Problem ->
When the line containing "Ag0.75Na0.25SbSe2 | 1.15 35.7" is found in the data below, copy it and each line after it through the line containing "PrRh0.1B0.9P2O8 | 4.58 112", exactly and with no others.

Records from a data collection
Properties predicted by machine learning for real and hypothetical materials (not simulated directly)

| Compound | Functional | Remark | Zero-frequency dielectric constant |
|---|---|---|---|
| amorphous zirconium tungsten oxide (W/(Zr+W) = 0.28) | ML-DFT-r2SCAN | a learned potential made the glass | 18.9 |
| amorphous Hf44Al28Lu14Ba14 oxide | ML-DFT-r2SCAN | a learned potential made the glass | 14.3 |
| amorphous silicon tantalum boron barium oxide (Ta/(Si+Ta+B+Ba) = 0.18, Ba/(Si+Ta+B+Ba) = 0.15, B/(Si+Ta+B+Ba) = 0.14) | ML-DFT-r2SCAN | a learned potential made the glass | 7.37 |
| amorphous Si50Ca30Al20 oxide | ML-DFT-r2SCAN | a learned potential made the glass | 7.33 |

Formula, Symmetry, Case, Theory, Mean of the two principal surface stresses (tension positive) [N/m]
PbMoF6, P-1, (011) surface, ML-r2SCAN+U, 0.19
KSbP₂S₆ (013), No. 4, -, ML-r²SCAN, 0.02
Estimates, from a fitted model

# ML-estimated energy gap [electron volts]; ML-estimated Young's modulus [GPa]
Ba3MoN4 | 2.04 68
Mn4Sb2Cl3 | 1.96 44.1
rhombohedral terbium bismuth iodide Tb0.03Bi0.97I3 (R-3) | 1.81 18.4
RbNa2As (Fm-3m) | 0.89 28.9
SrCo(TiO3)2 | 2.03 208
Ag0.75Na0.25SbSe2 | 1.15 35.7
Ce3PSe5Cl2 | 1.96 60
CdHg(OCN)4 | 4.00 27.2
CuHg3(TeCl2)2 | 1.99 27.7
P0.4Sb1.6Se5 | 1.41 24.8
strontium hafnium titanium oxide SrHf0.41Ti0.59O3 | 3.38 256
gallium indium selenide Ga0.43In1.57Se3 | 1.98 42.6
Ge0.5Sn0.5Se | 0.95 41.3
CuYSO | 2.99 119
CdGeRb2Te4 | 1.36 22.6
cesium sulfide CsS4 | 2.46 13.5
In0.75Tl0.25PS4 | 2.95 31.3
PrRh0.1B0.9P2O8 | 4.58 112
tantalum cadmium nitride TaCd2N3 | 1.94 122
CsYCO3F | 5.78 71
Ga0.73Sb1.27Se0.3 | 0.61 61
thallium mercury molybdenum bromide Tl2Hg2MoBr8 | 2.01 18.9
In4Pb7S13 (C2/m) | 1.26 61
Cs3Sb0.4I1.6Cl9 | 2.14 13.4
## cubic LiBr (100)/orthorhombic Bi2GeO5 (110) interface, fit 2
ML-r²SCAN+rVV10 results
smallest cross-interface atomic separation: 1.88 angstrom

## Sc2Mn3Mo [P4/mmm]
ML-r2SCAN results
g(E_F): 0.83 per eV per atom

## Sr2CoSbO6 [I4/mmm]
ML-r²SCAN+U shifted to the HSE06 gap results
Abbe number V_d: 10.9

## YNi3Si [P4mm, tetragonal]
ML-r2SCAN results
ε″ (interband, 1.25 eV): 32.2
- rhombohedral potassium cadmium zirconium sulfide (K2CdZr3S8) [R3m]: ML-r2SCAN with spin–orbit coupling valence spin splitting 0.04 meV
- hexagonal Fe3 O19 Sb7 [P6_3/m]: ML-r2SCAN with spin–orbit coupling valence spin splitting 0.00 meV
- rhombohedral rubidium gold sulfide (Rb3AuS2) [R-3c]: ML-r2SCAN with spin–orbit coupling valence spin splitting 0.00 meV
- Mg2ScPN4 [Pmn21]: ML-r2SCAN with spin–orbit coupling valence spin splitting 0.04 meV
- triclinic B4 Cs1 H16 Y1 [P-1]: ML-r2SCAN with spin–orbit coupling valence spin splitting 0.00 meV
- orthorhombic intermetallic K3InBi2 [Ibam]: ML-r2SCAN with spin–orbit coupling valence spin splitting 0.00 meV
- monoclinic K1 O6 Ti2 Y1 [C2/c]: ML-r2SCAN with spin–orbit coupling valence spin splitting 0.00 meV
- orthorhombic MgGa2Se4 (magnesium gallium selenide) [Pnnm]: ML-r2SCAN with spin–orbit coupling valence spin splitting 0.00 meV
- BaTiO(TeO3)2 [Ama2]: ML-r2SCAN with spin–orbit coupling valence spin splitting 0.06 meV
- K2Rb2TiSnB4O12 [P-1]: ML-r2SCAN with spin–orbit coupling valence spin splitting 0.00 meV
- orthorhombic Ge1 Pd1 Se1 [Pca2_1]: ML-r2SCAN with spin–orbit coupling valence spin splitting 45.26 meV
- rhombohedral thallium zinc aluminum oxide (TlZn3AlO6) [R3m]: ML-r2SCAN with spin–orbit coupling valence spin splitting 0.02 meV
- triclinic ordered Cs0.875Rb0.125NaTe [P-1]: ML-r2SCAN with spin–orbit coupling valence spin splitting 0.00 meV
- monoclinic C4H15ClO12Si5 [P2_1]: ML-r2SCAN with spin–orbit coupling valence spin splitting 0.08 meV
- monoclinic Mg1 Na4 O6 Te1 [C2]: ML-r2SCAN with spin–orbit coupling valence spin splitting 4.83 meV
- trigonal B1 Cs2 Se2 Si1 Te2 [P-3]: ML-r2SCAN with spin–orbit coupling valence spin splitting 0.00 meV
- orthorhombic francium lead iodide (FrPbI3) [Pnma]: ML-r2SCAN with spin–orbit coupling valence spin splitting 0.00 meV
- Cu2Sn3At4Br4 [C2/m]: ML-r2SCAN with spin–orbit coupling valence spin splitting 0.00 meV
- rhombohedral Ca1 O12 Se3 Sn1 [R3c]: ML-r2SCAN with spin–orbit coupling valence spin splitting 0.00 meV
- Rb4Cu6Sn5Hg5Se5S15 [Amm2]: ML-r2SCAN with spin–orbit coupling valence spin splitting 0.14 meV
- orthorhombic strontium aluminum arsenide (Sr3AlAs3) [Cmce]: ML-r2SCAN with spin–orbit coupling valence spin splitting 0.00 meV
- rhombohedral O6 Se1 Zn3 [R-3]: ML-r2SCAN with spin–orbit coupling valence spin splitting 0.00 meV
- monoclinic ordered Na2.5Li0.5SrBr5 [C2/m]: ML-r2SCAN with spin–orbit coupling valence spin splitting 0.00 meV
- monoclinic rubidium yttrium lanthanum sulfide (Rb3YLa2S6) [C2/m]: ML-r2SCAN with spin–orbit coupling valence spin splitting 0.00 meV
- CsKNa2Se2 [P4mm]: ML-r2SCAN with spin–orbit coupling valence spin splitting 0.00 meV
- orthorhombic NaBH4 (sodium borohydride) [Pnma]: ML-r2SCAN with spin–orbit coupling valence spin splitting 0.00 meV
- Rb3(B12H12)At [R-3m]: ML-r2SCAN with spin–orbit coupling valence spin splitting 0.00 meV
- orthorhombic potassium strontium fluoride (KSrF3) [Pnma]: ML-r2SCAN with spin–orbit coupling valence spin splitting 0.00 meV
- triclinic Ge1 In1 Mg2 S4 [P1]: ML-r2SCAN with spin–orbit coupling valence spin splitting 7.51 meV
- PbZnP2O7 [C2]: ML-r2SCAN with spin–orbit coupling valence spin splitting 0.17 meV
- rhombohedral O1 Ra2 Se1 [R-3m]: ML-r2SCAN with spin–orbit coupling valence spin splitting 0.00 meV
- C10H11Ta3O3 [Iba2]: ML-r2SCAN with spin–orbit coupling valence spin splitting 3.62 meV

Q: What does ML-r2SCAN+rVV10 with HSE06 band edges give for niobium carbide (100)/ML bismuth selenide (remark: this method failed a lab check)?
A: The electron Schottky barrier is -0.89 eV.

amorphous Hf79Ti21 oxide was studied in ML-r2SCAN+rVV10 (remark: a learned potential made the glass), where its formation energy equals -3.65 eV/atom. amorphous In12Ge30Se44Te14 was studied in ML-r2SCAN+rVV10 (remark: a learned potential made the glass), where its formation energy equals -0.21 eV/atom.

compound & space group & method & result \\
\hline
LaMg$_2$Pt$_{10}$ & Ibam, orthorhombic & ML-DFT (r2SCAN) & visible light transmittance of a 10 nm film 21 % \\
AsB$_6$Si$_2$ & Ccce, orthorhombic & ML-r2SCAN+rVV10 shifted to the HSE06 gap & long-wavelength birefringence 0.25 \\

Result ->
Ag0.75Na0.25SbSe2 | 1.15 35.7
Ce3PSe5Cl2 | 1.96 60
CdHg(OCN)4 | 4.00 27.2
CuHg3(TeCl2)2 | 1.99 27.7
P0.4Sb1.6Se5 | 1.41 24.8
strontium hafnium titanium oxide SrHf0.41Ti0.59O3 | 3.38 256
gallium indium selenide Ga0.43In1.57Se3 | 1.98 42.6
Ge0.5Sn0.5Se | 0.95 41.3
CuYSO | 2.99 119
CdGeRb2Te4 | 1.36 22.6
cesium sulfide CsS4 | 2.46 13.5
In0.75Tl0.25PS4 | 2.95 31.3
PrRh0.1B0.9P2O8 | 4.58 112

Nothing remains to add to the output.